## What is required
Somewhere below is a line with "ω_max(Γ) 803 cm^-1" and, later, a line with "bilayer VIrTe4 &"; repeat those two lines and all the lines between them, exactly as they are.
======== Task material ========
Surrogate-model predictions for materials that may not exist (not calculations):

Compound  Symmetry  Method  Remark  Result
MnGeO₄  I4̄m2, #119  ML-r2SCAN+U  without LO-TO splitting  ω_max(Γ) 803 cm^-1
HfNiPdIn  F-43m  ML-DFT (r2SCAN)  -  K0 161 GPa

amorphous Te₀.₅₆Hf₀.₂₇Al₀.₁₇O₁.₉₁
functional: ML-r2SCAN with HSE06's shift
remark: a learned potential made the glass; this method failed a lab check
predicted Tauc gap: 3.85 eV

triclinic La₄Gd₄Cu₄ZrTiO₂₀ (space group P1̄)
functional: ML-HSE06, on the structure from r2SCAN+U
electronic permittivity: 4.69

A fitted model's guesses for real and hypothetical materials (not calculations)

Crystal & Symmetry & System & Theory & Remark & Result \\
\hline
Ag(111) [Fm$\bar{3}$m]/SiC$_2$N$_4$(110) [Pn$\bar{3}$m] junction & - & - & ML-r2SCAN+rVV10 & this method failed a lab check & work per unit area to separate the interface into two free surfaces 0.5 J/m^2 \\
bilayer VIrTe4 & - & - & ML-r2SCAN+rVV10 & this method failed a lab check & energy per unit area required to separate the layers 0.41 J/m^2 \\
a-Ti$_{0.8}$Hf$_{0.2}$O$_2$ deposited on InAs & - & - & ML-r2SCAN with hybrid band edges & a learned potential made the glass; this method failed a lab check & conduction-band offset ΔE$_c$ (Ti$_{0.8}$Hf$_{0.2}$O$_2$ minus InAs) 2.1 eV \\
LuSiAg$_9$HgTe$_9$ & Cmcm, #63 & - & ML-DFT (r2SCAN) & - & shear modulus of elasticity 14 GPa \\
Fe$_3$Co$_{21}$H$_{16}$ & Immm, #71 & - & ML-DFT (r2SCAN) & - & heat of formation 0.1 eV per atom \\
Ca$_2$Mg$_7$Co$_5$Ni$_5$Ag$_7$ (110) & Imm2, #44 & - & ML-DFT (r2SCAN) & - & specific surface energy 1.2 J/m^2 \\
a-Si$_{0.9}$Lu$_{0.1}$O$_{1.95}$ deposited on InAlAs$_2$ & - & - & ML-r2SCAN with hybrid band edges & a learned potential made the glass; this method failed a lab check & conduction-band offset ΔE$_c$ (Si$_{0.9}$Lu$_{0.1}$O$_{1.95}$ minus InAlAs$_2$) 3.2 eV \\
Bi$_{10}$Se$_3$ & R$\bar{3}$m, #166 & - & ML-r2SCAN+rVV10 & - & bulk modulus B$_0$ 37 GPa \\
YCuS$_2$(100) [Pnma] covered by Pt(110) [Fm$\bar{3}$m] & - & - & ML-r2SCAN+rVV10 with HSE06 band edges & this method failed a lab check & Schottky barrier Φ$_n$ 1.4 eV \\
In$_2$Ti$_5$O$_3$ (01$\bar{1}$8) & R$\bar{3}$m, #166 & - & ML-DFT (r2SCAN) & - & specific surface energy 1.3 J/m^2 \\
Ti$_5$Se$_4$(100) [I4/m]/InP(111)A [F$\bar{4}$3m] junction, fit 2 & - & - & ML-r2SCAN+rVV10 & this method failed a lab check & work per unit area to separate the interface into two free surfaces 0.7 J/m^2 \\
Hf$_{20}$Cd$_5$Sb$_6$N$_9$ & R$\bar{3}$m, #166 & - & ML-r2SCAN+rVV10 & - & estimated electronic band gap 0.0 eV \\
Sc$_9$Hf$_4$Ga$_7$Si$_{16}$ (11$\bar{2}$0) & R3m, #160 & - & ML-DFT (r2SCAN) & - & CH$_3$ adsorption energy (r2SCAN) -0.1 eV \\
Li2AgSbS4 & I-4 & at 300 K & ML-DFT (r2SCAN) & - & lattice contribution to thermal conductivity in the isotopically pure limit 1.8 W/(m K) \\
Cu$_2$WO$_4$ & C2/c, #15 & - & ML-DFT (r2SCAN) & - & static dielectric constant 13 \\
Cr(110) bonded to MgSiN$_2$(010) & - & - & ML-r2SCAN+rVV10 & this method failed a lab check & reversible work per unit area to separate the interface into two free surfaces 2.6 J/m^2 \\
RhGe & Pnma & - & ML-r2SCAN, quasi-harmonic to first order & - & r²SCAN orientation-averaged coefficient of linear thermal expansion at 300 K 10 ppm/K \\
Zr$_3$TiGe$_4$O$_{12}$ & Pm, #6 & - & ML-r2SCANh & - & static dielectric constant 17 \\
BaSr$_2$Al$_2$P$_4$ (100) & C2/m, #12 & - & ML-r2SCAN+rVV10 & - & ionization potential 3.8 eV \\
Ti2Ta2C2Bi & P63/mmc & - & ML-DFT (r2SCAN) & - & shear modulus of elasticity 78 GPa \\
P3121 Te(10-10) on Fm-3m ThGe(100) & - & - & ML-r2SCAN+rVV10 & this method failed a lab check & work per unit area to separate the interface into two free surfaces 1.2 J/m^2 \\
La$_3$Ag$_6$Pb$_5$ & Immm, #71 & - & ML-r2SCAN+rVV10 & - & bulk modulus B$_0$ 71 GPa \\
AgGaS$_2$ & I$\bar{4}$2d, #122 & - & ML-DFT (r2SCAN) & - & static dielectric constant 9 \\
MoAsS$_2$ & P3, #143 & - & ML-hybrid DFT (HSE06) & - & estimated electronic band gap 1.3 eV \\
========
## Solution to the exercise
MnGeO₄  I4̄m2, #119  ML-r2SCAN+U  without LO-TO splitting  ω_max(Γ) 803 cm^-1
HfNiPdIn  F-43m  ML-DFT (r2SCAN)  -  K0 161 GPa

amorphous Te₀.₅₆Hf₀.₂₇Al₀.₁₇O₁.₉₁
functional: ML-r2SCAN with HSE06's shift
remark: a learned potential made the glass; this method failed a lab check
predicted Tauc gap: 3.85 eV

triclinic La₄Gd₄Cu₄ZrTiO₂₀ (space group P1̄)
functional: ML-HSE06, on the structure from r2SCAN+U
electronic permittivity: 4.69

A fitted model's guesses for real and hypothetical materials (not calculations)

Crystal & Symmetry & System & Theory & Remark & Result \\
\hline
Ag(111) [Fm$\bar{3}$m]/SiC$_2$N$_4$(110) [Pn$\bar{3}$m] junction & - & - & ML-r2SCAN+rVV10 & this method failed a lab check & work per unit area to separate the interface into two free surfaces 0.5 J/m^2 \\
bilayer VIrTe4 & - & - & ML-r2SCAN+rVV10 & this method failed a lab check & energy per unit area required to separate the layers 0.41 J/m^2 \\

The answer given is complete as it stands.